Exercise prompt: Below are some records; find each line that carries the word "work" and copy it.

Data under study:
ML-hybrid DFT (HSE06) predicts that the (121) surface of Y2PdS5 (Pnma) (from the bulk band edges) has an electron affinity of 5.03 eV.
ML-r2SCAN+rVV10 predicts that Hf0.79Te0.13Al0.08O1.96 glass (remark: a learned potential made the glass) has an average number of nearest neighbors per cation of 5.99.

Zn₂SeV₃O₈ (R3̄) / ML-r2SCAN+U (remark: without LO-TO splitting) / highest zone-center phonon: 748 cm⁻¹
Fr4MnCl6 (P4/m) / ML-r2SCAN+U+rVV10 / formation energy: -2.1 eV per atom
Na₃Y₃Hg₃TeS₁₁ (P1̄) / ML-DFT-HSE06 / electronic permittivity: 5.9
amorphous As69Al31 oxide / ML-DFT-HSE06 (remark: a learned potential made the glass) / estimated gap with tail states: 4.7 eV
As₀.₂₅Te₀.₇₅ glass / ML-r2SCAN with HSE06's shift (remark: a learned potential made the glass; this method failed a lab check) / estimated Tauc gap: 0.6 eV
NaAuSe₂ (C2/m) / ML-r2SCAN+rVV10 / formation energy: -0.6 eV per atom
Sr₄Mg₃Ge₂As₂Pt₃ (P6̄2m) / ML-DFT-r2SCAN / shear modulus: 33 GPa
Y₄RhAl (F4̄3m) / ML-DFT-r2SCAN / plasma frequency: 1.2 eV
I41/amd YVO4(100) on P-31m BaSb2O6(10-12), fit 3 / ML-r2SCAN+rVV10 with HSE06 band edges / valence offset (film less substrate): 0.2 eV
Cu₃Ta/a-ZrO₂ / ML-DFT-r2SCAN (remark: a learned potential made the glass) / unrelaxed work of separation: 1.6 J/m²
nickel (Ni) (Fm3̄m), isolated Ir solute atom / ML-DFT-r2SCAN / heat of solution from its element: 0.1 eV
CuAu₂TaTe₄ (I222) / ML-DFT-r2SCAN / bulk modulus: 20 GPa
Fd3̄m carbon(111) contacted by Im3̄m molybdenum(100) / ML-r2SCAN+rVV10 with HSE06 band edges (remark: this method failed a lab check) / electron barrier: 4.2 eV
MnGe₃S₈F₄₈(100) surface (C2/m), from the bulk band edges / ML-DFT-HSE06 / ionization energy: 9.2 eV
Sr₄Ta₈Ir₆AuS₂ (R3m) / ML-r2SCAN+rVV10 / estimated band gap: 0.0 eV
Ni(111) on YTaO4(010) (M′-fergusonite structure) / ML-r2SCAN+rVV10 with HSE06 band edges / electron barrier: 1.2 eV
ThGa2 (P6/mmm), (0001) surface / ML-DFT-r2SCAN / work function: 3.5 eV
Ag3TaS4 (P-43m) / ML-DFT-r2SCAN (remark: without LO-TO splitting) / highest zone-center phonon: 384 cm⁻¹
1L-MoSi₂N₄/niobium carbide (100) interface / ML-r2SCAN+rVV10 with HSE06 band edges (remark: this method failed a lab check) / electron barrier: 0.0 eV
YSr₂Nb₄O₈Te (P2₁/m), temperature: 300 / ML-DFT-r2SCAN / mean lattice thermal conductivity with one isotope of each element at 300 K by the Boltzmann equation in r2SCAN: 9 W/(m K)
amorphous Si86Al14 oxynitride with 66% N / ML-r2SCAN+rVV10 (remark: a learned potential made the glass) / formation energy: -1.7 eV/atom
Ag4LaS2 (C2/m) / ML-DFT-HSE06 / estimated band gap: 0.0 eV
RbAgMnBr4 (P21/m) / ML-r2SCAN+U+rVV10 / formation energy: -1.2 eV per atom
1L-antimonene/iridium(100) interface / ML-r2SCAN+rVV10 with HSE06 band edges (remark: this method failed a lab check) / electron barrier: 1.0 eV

---

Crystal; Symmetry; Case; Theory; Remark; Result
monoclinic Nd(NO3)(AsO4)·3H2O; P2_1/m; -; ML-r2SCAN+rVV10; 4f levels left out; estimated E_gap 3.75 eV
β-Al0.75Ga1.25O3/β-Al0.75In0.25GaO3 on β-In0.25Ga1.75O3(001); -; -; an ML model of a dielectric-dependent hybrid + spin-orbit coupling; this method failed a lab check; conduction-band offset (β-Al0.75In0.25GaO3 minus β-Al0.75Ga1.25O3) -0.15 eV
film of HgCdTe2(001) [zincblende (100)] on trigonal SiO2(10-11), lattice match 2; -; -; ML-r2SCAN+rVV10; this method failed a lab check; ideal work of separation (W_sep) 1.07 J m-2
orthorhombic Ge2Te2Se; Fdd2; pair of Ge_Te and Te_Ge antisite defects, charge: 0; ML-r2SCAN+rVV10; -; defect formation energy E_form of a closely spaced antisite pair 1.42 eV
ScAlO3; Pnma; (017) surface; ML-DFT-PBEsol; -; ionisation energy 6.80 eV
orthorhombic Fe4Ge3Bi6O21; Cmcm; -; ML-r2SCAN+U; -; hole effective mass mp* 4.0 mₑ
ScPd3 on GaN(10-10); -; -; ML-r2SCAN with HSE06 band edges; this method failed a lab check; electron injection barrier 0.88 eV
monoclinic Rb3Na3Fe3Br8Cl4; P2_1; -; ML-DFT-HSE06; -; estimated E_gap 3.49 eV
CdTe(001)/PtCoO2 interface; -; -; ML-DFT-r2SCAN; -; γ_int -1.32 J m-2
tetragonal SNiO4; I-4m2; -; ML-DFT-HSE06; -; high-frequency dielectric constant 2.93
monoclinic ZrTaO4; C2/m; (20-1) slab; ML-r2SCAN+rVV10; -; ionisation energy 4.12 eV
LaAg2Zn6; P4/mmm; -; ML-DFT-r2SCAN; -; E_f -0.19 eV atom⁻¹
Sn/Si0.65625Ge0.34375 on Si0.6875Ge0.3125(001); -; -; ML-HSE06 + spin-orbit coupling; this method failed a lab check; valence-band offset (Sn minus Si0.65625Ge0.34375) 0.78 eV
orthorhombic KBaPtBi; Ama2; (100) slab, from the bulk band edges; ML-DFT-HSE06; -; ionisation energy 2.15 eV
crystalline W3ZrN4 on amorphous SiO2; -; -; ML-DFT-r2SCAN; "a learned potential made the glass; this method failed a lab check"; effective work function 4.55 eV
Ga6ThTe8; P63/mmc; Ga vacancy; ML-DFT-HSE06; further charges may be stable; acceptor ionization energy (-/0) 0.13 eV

---

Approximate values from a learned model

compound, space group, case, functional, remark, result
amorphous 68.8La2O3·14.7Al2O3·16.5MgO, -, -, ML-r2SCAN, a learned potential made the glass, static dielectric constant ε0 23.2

Solution for this exercise:
Cu₃Ta/a-ZrO₂ / ML-DFT-r2SCAN (remark: a learned potential made the glass) / unrelaxed work of separation: 1.6 J/m²
ThGa2 (P6/mmm), (0001) surface / ML-DFT-r2SCAN / work function: 3.5 eV
film of HgCdTe2(001) [zincblende (100)] on trigonal SiO2(10-11), lattice match 2; -; -; ML-r2SCAN+rVV10; this method failed a lab check; ideal work of separation (W_sep) 1.07 J m-2
crystalline W3ZrN4 on amorphous SiO2; -; -; ML-DFT-r2SCAN; "a learned potential made the glass; this method failed a lab check"; effective work function 4.55 eV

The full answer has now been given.